> [WHAT THE EXERCISE ASKS] Repeat the whole listing exactly as it appears.

> [SOURCE MATERIAL]

______

{"compound": "Sc2In2AlGaN6", "space_group": "Pm, #6", "system": "+1% biaxial (010) strain at constant perpendicular cell length", "method": "GGA-PBE", "energy relative to the unstrained cell [meV/atom]": 2.956, "mean in-plane stress, positive in tension [GPa]": 4.365}
{"compound": "ordered Mg0.5Zn0.5O", "space_group": "C2/m, #12", "system": "-1% strain applied along the [001] axis", "method": "GGA-PBEsol", "energy relative to the unstrained cell [meV/atom]": 0.810, "uniaxial stress, positive in tension [GPa]": -2.530}
{"compound": "Sr2TiSnO6", "space_group": "P4/mmm", "system": "+1% uniaxial strain along [100], other dimensions held", "method": "rigid-ion Morse (force field)", "energy relative to the unstrained cell [meV/atom]": 1.162, "uniaxial stress, positive in tension [GPa]": 2.877}
{"compound": "WTiSe2Te2", "space_group": "P-6m2", "system": "+1.5% biaxial strain in the (0001) plane, other dimensions held", "method": "rev-vdW-DF2", "energy relative to the unstrained cell [meV/atom]": 4.955, "mean in-plane stress, positive in tension [GPa]": 2.273}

______

> [ANSWER SECTION]
{"compound": "Sc2In2AlGaN6", "space_group": "Pm, #6", "system": "+1% biaxial (010) strain at constant perpendicular cell length", "method": "GGA-PBE", "energy relative to the unstrained cell [meV/atom]": 2.956, "mean in-plane stress, positive in tension [GPa]": 4.365}
{"compound": "ordered Mg0.5Zn0.5O", "space_group": "C2/m, #12", "system": "-1% strain applied along the [001] axis", "method": "GGA-PBEsol", "energy relative to the unstrained cell [meV/atom]": 0.810, "uniaxial stress, positive in tension [GPa]": -2.530}
{"compound": "Sr2TiSnO6", "space_group": "P4/mmm", "system": "+1% uniaxial strain along [100], other dimensions held", "method": "rigid-ion Morse (force field)", "energy relative to the unstrained cell [meV/atom]": 1.162, "uniaxial stress, positive in tension [GPa]": 2.877}
{"compound": "WTiSe2Te2", "space_group": "P-6m2", "system": "+1.5% biaxial strain in the (0001) plane, other dimensions held", "method": "rev-vdW-DF2", "energy relative to the unstrained cell [meV/atom]": 4.955, "mean in-plane stress, positive in tension [GPa]": 2.273}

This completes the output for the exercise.